Exercise instructions:
From the records below, copy each line in which the string "periodic" occurs.

Input data:

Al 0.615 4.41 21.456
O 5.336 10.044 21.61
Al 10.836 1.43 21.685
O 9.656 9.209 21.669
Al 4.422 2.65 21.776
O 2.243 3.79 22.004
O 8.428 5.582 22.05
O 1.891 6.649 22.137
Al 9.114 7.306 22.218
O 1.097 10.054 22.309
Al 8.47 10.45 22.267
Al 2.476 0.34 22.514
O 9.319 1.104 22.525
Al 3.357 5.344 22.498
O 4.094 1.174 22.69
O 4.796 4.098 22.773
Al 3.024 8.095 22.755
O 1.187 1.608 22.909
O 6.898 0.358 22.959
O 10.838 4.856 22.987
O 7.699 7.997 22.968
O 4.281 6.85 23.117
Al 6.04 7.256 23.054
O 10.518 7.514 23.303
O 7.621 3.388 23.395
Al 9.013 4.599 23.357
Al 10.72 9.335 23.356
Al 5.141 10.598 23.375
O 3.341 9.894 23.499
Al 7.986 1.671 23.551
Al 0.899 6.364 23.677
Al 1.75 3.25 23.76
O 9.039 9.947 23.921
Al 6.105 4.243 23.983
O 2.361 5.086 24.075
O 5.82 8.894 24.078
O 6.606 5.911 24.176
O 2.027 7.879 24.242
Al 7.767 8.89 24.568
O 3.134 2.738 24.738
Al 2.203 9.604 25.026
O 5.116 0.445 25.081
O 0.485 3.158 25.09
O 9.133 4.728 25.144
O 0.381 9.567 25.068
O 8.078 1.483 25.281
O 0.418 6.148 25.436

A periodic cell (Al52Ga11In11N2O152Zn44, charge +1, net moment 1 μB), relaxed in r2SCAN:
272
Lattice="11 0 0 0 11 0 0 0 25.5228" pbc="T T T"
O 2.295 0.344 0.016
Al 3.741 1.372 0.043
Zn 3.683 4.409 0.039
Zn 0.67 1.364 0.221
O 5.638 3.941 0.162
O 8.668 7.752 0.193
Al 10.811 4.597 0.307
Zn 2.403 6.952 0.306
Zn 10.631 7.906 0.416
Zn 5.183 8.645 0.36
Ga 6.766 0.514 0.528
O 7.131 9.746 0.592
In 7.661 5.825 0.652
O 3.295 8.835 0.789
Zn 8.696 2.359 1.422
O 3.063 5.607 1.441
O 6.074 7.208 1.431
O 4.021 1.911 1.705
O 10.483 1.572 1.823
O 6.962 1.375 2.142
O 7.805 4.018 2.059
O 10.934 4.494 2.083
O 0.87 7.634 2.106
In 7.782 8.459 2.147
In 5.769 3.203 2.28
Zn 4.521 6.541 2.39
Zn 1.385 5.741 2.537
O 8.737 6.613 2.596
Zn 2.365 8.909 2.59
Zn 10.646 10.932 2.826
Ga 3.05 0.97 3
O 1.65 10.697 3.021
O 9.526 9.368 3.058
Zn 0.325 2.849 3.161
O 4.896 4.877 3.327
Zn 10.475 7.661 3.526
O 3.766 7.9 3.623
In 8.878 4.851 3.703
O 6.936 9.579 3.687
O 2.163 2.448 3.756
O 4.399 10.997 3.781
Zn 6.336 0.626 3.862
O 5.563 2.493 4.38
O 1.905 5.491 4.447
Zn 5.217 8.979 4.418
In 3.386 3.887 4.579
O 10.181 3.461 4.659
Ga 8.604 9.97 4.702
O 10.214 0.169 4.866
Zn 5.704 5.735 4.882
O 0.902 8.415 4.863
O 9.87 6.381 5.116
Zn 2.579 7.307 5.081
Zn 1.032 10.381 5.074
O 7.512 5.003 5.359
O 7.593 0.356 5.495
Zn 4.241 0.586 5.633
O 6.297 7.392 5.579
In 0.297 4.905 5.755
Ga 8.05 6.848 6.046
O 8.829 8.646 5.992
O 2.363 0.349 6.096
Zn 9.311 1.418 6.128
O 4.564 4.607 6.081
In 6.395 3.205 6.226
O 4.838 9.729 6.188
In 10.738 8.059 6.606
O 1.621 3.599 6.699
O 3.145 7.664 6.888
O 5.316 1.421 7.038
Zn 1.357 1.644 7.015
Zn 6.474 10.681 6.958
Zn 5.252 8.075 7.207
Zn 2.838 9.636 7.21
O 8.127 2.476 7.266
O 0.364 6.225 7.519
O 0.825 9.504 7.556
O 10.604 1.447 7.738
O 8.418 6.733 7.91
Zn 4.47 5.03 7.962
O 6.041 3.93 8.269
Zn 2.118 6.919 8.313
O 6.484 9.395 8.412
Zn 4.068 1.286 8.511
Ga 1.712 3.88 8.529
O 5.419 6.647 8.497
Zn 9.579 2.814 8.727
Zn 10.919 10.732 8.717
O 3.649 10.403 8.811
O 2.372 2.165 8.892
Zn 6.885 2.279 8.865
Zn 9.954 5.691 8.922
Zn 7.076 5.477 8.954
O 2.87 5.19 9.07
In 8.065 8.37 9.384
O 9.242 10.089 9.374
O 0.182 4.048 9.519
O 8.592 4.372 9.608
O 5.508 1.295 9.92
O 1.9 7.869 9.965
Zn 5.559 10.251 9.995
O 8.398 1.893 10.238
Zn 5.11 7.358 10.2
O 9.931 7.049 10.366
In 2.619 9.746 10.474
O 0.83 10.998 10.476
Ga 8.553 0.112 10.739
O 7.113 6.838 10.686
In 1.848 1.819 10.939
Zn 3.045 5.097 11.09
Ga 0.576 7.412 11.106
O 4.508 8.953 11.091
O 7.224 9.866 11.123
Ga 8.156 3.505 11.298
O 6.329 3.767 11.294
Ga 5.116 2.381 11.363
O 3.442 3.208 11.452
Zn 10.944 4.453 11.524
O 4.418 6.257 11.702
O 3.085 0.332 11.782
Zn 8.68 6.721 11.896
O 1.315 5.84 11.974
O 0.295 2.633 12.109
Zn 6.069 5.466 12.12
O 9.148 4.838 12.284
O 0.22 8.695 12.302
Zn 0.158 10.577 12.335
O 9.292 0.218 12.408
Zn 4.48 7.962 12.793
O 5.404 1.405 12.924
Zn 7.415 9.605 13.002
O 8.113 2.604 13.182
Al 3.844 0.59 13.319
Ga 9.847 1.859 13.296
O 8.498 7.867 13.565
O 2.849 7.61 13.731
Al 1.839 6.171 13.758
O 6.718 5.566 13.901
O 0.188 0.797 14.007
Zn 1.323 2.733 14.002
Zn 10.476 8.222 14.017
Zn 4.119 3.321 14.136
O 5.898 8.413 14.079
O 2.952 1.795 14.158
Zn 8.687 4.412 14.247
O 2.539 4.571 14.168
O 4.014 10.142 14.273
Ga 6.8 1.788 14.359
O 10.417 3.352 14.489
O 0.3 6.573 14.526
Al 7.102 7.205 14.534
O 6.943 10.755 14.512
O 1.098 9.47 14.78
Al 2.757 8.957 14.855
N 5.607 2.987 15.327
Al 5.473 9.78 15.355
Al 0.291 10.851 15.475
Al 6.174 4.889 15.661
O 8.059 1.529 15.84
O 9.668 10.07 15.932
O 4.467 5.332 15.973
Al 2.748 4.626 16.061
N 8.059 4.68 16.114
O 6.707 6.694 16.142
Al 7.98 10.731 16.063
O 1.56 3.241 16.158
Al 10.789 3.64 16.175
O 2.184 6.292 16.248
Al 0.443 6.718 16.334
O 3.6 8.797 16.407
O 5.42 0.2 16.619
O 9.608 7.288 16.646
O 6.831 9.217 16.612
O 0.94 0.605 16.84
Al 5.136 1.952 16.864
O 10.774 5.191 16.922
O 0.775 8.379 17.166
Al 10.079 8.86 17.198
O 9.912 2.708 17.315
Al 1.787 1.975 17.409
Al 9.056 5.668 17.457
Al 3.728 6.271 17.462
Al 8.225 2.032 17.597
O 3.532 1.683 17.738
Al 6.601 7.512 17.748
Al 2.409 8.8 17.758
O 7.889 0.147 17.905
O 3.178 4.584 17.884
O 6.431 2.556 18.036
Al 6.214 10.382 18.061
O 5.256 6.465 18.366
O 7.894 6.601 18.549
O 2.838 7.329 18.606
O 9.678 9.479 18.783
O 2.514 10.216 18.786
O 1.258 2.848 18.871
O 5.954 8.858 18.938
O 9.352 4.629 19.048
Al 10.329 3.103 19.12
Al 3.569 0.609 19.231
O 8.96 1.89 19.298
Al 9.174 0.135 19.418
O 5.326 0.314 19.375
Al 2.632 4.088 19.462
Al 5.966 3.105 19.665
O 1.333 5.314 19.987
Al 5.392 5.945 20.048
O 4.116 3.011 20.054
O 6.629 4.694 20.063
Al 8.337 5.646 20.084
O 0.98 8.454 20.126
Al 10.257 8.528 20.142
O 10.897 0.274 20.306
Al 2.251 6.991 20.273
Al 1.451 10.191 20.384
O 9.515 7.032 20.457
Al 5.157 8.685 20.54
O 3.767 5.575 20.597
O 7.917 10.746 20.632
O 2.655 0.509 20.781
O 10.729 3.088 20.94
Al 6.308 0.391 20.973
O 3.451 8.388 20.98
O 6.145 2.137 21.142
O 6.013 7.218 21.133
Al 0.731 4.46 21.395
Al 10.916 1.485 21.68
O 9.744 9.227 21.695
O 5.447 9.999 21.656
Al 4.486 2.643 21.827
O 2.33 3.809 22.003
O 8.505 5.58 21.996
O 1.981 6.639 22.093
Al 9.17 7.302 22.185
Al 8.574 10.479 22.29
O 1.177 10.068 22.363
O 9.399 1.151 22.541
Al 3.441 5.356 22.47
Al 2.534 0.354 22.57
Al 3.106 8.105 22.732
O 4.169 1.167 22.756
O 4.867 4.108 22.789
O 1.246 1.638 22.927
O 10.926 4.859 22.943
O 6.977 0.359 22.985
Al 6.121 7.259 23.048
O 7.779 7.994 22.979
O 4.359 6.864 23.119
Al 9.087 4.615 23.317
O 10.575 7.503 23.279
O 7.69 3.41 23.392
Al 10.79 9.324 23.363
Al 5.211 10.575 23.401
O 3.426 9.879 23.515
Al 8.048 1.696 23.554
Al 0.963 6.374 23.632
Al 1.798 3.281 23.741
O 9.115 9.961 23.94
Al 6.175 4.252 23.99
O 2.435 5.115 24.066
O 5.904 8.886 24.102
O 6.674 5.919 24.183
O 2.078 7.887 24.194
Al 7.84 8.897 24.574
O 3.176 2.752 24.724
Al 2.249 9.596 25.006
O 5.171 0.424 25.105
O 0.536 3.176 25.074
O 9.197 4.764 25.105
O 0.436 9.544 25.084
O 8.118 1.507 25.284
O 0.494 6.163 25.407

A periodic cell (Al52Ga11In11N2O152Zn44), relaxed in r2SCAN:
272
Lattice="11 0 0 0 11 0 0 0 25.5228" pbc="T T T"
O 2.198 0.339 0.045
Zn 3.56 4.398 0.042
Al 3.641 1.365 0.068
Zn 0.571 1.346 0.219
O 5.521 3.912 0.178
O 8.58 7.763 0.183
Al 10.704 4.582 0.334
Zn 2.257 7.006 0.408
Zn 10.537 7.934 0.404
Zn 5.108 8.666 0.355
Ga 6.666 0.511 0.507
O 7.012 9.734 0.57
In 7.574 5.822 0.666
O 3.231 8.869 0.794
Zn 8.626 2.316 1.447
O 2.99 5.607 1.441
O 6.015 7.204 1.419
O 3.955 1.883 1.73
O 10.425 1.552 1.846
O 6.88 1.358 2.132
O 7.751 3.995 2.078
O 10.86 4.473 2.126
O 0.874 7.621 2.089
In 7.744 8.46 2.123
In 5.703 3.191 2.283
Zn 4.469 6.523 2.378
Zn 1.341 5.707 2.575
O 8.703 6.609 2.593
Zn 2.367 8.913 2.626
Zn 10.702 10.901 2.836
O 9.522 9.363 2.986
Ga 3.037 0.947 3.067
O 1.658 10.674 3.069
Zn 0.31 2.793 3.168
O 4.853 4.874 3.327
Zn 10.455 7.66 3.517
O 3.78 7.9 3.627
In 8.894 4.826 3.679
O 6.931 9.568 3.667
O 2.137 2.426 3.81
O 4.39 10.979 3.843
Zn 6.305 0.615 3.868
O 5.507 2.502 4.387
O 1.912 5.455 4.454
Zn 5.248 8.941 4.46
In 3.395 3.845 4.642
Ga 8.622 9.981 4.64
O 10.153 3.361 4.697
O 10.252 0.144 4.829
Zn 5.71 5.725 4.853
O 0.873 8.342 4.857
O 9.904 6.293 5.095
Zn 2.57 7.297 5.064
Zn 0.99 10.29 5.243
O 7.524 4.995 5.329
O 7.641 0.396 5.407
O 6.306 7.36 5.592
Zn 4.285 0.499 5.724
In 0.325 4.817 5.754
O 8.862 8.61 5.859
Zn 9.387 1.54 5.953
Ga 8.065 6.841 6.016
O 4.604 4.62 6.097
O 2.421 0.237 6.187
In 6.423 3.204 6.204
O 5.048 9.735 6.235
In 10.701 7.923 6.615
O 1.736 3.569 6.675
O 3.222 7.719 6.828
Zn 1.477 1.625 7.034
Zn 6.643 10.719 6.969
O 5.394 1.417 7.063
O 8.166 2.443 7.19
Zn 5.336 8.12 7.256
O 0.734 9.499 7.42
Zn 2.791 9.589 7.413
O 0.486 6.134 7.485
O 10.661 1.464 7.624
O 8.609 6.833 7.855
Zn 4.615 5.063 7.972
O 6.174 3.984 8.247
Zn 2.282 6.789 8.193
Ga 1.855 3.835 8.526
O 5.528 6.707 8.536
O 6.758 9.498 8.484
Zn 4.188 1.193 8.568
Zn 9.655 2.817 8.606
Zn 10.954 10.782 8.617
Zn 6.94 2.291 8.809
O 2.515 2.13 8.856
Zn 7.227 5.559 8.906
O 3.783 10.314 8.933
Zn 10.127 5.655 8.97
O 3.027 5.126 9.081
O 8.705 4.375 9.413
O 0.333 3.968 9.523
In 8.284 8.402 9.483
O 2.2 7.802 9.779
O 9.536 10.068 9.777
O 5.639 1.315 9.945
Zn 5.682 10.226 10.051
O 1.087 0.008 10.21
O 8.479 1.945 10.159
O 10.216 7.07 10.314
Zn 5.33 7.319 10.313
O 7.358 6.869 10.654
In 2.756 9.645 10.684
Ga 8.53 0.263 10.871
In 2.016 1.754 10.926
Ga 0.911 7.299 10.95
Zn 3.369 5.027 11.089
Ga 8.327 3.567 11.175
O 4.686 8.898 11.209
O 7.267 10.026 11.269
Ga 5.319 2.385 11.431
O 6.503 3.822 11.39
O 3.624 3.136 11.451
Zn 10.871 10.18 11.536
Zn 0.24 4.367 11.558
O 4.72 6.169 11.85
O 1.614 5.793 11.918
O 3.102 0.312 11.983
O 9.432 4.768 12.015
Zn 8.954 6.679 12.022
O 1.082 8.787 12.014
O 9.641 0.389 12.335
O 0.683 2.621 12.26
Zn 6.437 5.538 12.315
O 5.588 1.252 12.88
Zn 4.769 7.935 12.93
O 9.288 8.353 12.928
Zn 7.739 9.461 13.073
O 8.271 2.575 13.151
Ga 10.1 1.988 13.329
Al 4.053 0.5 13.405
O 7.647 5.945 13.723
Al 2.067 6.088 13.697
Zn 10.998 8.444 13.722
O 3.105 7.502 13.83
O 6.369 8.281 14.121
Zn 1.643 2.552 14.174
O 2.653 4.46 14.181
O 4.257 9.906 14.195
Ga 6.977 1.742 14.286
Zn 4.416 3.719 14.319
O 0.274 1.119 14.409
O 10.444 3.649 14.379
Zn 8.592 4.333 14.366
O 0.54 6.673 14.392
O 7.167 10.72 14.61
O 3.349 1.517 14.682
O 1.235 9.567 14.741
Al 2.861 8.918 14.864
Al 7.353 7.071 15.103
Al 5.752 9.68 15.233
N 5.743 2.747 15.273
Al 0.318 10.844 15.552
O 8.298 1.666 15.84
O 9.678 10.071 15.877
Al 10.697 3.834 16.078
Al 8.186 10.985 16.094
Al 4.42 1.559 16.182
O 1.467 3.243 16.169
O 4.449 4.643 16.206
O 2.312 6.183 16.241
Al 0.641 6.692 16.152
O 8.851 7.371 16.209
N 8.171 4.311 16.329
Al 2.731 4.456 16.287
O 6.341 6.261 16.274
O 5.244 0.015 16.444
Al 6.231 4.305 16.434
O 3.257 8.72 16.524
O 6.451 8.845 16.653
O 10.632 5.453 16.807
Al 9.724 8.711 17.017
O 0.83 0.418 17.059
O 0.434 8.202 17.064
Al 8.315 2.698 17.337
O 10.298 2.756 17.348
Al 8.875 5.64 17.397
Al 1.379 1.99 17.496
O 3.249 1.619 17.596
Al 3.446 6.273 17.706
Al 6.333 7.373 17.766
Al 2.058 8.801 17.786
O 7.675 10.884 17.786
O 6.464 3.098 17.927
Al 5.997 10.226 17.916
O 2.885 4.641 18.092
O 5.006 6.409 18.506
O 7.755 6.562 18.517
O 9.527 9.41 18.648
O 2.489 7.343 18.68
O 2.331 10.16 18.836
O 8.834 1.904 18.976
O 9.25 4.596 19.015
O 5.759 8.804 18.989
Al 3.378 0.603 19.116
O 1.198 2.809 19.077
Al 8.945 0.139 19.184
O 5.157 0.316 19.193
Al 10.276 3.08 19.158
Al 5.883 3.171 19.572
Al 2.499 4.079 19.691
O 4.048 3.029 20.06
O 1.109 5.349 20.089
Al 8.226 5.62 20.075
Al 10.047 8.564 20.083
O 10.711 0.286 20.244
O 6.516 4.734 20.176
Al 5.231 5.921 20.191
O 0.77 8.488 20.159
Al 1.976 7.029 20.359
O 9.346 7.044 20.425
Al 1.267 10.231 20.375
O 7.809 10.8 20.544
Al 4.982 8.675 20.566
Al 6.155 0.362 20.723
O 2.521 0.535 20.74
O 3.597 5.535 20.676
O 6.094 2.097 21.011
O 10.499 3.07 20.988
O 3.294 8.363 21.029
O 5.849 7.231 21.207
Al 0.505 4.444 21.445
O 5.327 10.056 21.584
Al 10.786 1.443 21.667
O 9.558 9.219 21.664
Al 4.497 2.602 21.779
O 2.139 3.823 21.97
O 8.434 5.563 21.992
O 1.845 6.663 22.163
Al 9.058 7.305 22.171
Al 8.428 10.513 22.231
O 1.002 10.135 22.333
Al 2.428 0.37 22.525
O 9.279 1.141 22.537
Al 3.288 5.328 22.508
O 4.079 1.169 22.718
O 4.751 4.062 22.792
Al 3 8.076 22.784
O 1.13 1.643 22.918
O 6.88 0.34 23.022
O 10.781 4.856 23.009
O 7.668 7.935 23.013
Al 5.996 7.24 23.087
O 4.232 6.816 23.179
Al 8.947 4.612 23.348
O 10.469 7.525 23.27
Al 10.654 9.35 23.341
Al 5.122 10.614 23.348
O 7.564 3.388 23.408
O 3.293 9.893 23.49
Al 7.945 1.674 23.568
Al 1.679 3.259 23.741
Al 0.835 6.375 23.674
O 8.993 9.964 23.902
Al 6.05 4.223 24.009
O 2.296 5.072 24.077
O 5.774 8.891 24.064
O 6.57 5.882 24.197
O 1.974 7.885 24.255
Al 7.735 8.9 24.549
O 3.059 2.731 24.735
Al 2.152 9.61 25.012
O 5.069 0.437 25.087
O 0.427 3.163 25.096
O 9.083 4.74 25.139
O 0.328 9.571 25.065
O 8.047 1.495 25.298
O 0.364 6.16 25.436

Solved problem:
A periodic cell (Al52Ga11In11N2O152Zn44, charge +1, net moment 1 μB), relaxed in r2SCAN:
A periodic cell (Al52Ga11In11N2O152Zn44), relaxed in r2SCAN:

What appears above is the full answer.